What you have to do:
Transcribe the data exactly, stopping after the "E_gap 4.23 eV" line.
*** Opening Supplied data ***
Formula  Symmetry  Case  Theory  Remark  Result
Sr2MoO5  P1  O migration by the vacancy mechanism, charge: -2, path: the easiest  ML-r²SCAN on a learned potential's paths  -  migration energy barrier 0.70 eV
C16H38I2Cl4O2  P-1, triclinic  -  ML-r²SCAN+rVV10  -  predicted E_gap 4.23 eV
La3MnGa3  C2/m, monoclinic  -  ML-r2SCAN  -  formation energy from the elements -0.56 eV per atom
rhombohedral Zr3O(0001) grown on orthorhombic antimony trisulfide (100)  -  -  ML-r²SCAN+rVV10  this method failed a lab check  W_sep 3.40 J m-2
FrYZnTe3  Cmcm, orthorhombic  -  ML-r²SCAN+rVV10  -  effective mass of holes 0.45 mₑ
amorphous Ga18Sb20Ge9Si39Te14  -  -  an ML model of a learned potential  -  ρ_mass 4.74 g/cm3
Ti4V7Te4MoO32  P-3, trigonal  -  ML-r²SCAN+U  -  bulk modulus B0 68 GPa
Ba2SrYH9  Pc  -  ML-HSE06  -  predicted E_gap 3.35 eV
yttrium(10-10)/1L bismuth selenide junction  -  -  ML-r²SCAN+rVV10 with HSE06 band edges  this method failed a lab check  n-type barrier height -0.50 eV
(010) GeNb2Mo4S12 surface  Pnnm, orthorhombic  -  ML-r2SCAN  -  surface energy σ 0.12 J m-2
HgCd2ZnSe4  P-4m2  (001) surface  ML-RPBE  -  adsorption energy of atomic hydrogen at the GGA-RPBE level 1.27 eV
(110) C9H7BrAgLa3O2 surface  P-1, triclinic  -  ML-r²SCAN+rVV10  -  surface energy σ 0.51 J m-2
K2TeO4  I4/mmm, tetragonal  -  ML-HSE06  -  predicted E_gap 3.15 eV
tetragonal Y2BiO2(001)/rhombohedral sodium bismuthate (0001) interface  -  -  ML-r²SCAN+rVV10 with HSE06 band edges  this method failed a lab check  n-type barrier height -0.84 eV
Co5B  Cm, monoclinic  -  ML-r2SCAN  -  predicted E_gap 0.00 eV
zinc sulfide (110)/LaIr5 interface  -  -  ML-r2SCAN  -  interfacial energy γ -0.52 J m-2
CrP2 on β-Ga2O3(100)  -  -  ML-r²SCAN with HSE06 band edges  this method failed a lab check  n-type barrier height 1.06 eV
In2AlP3  Cc  P vacancy  ML-DD-RSH-CAM  further charges may be stable  donor level (+1/0) above Ev 1.34 eV
Cd2SeTe(001)/molybdenum mononitride interface  -  -  ML-r²SCAN with HSE06 band edges  this method failed a lab check  n-type barrier height 0.13 eV
(10-12) Tm2TaC3 surface  P-3m1, trigonal  -  ML-r2SCAN  -  surface energy σ 1.28 J m-2
Ca5La2Rh3  Cmc21, orthorhombic  -  ML-r2SCAN  -  shear modulus 16.0 GPa
face-centered cubic rhodium(100)/cubic indium oxide (100) interface  -  -  ML-r²SCAN+rVV10 with HSE06 band edges  this method failed a lab check  n-type barrier height 0.01 eV
C7H5CuAg3O2  Pnma, orthorhombic  -  ML-r²SCAN+rVV10  -  effective mass of holes 2.38 mₑ
Cu3S2  Fdd2, orthorhombic  -  ML-r2SCAN  -  formation energy from the elements -0.21 eV per atom
CaIn2Se4  P4/nbm  -  ML-HSE06  -  predicted E_gap 2.32 eV
Al0.1875Ga0.8125N/Mg0.125Zn0.875O on ZnO(10−10)  -  -  ML-HSE06 + spin-orbit coupling  this method failed a lab check  barrier height for holes going from Al0.1875Ga0.8125N to Mg0.125Zn0.875O 0.00 eV
Sr3HfF10  Cmcm, orthorhombic  -  ML-HSE06  -  predicted E_gap 9.05 eV
ScHf2TaS8  Immm  -  ML-PBE0  -  electronic dielectric constant 7.82
MnPdO4  Pnc2, orthorhombic  -  ML-r²SCAN+U  -  me* 1.09 mₑ
cubic zirconium carbide (100)/rhombohedral LaCuO2(01-12) interface  -  -  ML-r²SCAN+rVV10 with HSE06 band edges  this method failed a lab check  n-type barrier height 1.75 eV
amorphous Ta0.51La0.4Si0.09O2.06  -  -  ML-r2SCAN  a learned potential made the glass  predicted energy gap including band tails 4.01 eV
La2Pb2O7  I41/a, tetragonal  Pb–La antisite pair, charge: 0  ML-r²SCAN+U  -  ΔE for site exchange of a nearby atom pair 1.62 eV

{"compound": "Y4NSeS2", "space_group": "P2/m", "method": "ML-r2SCAN meta-GGA", "ε2^inter(1 eV)": 20.8}
{"compound": "tetragonal Hf9Fe12Ir13", "space_group": "#123", "method": "ML-r2SCAN meta-GGA", "ε2^inter(1 eV)": 33.4}
{"compound": "orthorhombic Th2Nb6Cr8C3N9", "space_group": "#42", "method": "ML-r2SCAN meta-GGA", "ε2^inter(1 eV)": 31.4}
*** Closing Supplied data ***
Response below:
Formula  Symmetry  Case  Theory  Remark  Result
Sr2MoO5  P1  O migration by the vacancy mechanism, charge: -2, path: the easiest  ML-r²SCAN on a learned potential's paths  -  migration energy barrier 0.70 eV
C16H38I2Cl4O2  P-1, triclinic  -  ML-r²SCAN+rVV10  -  predicted E_gap 4.23 eV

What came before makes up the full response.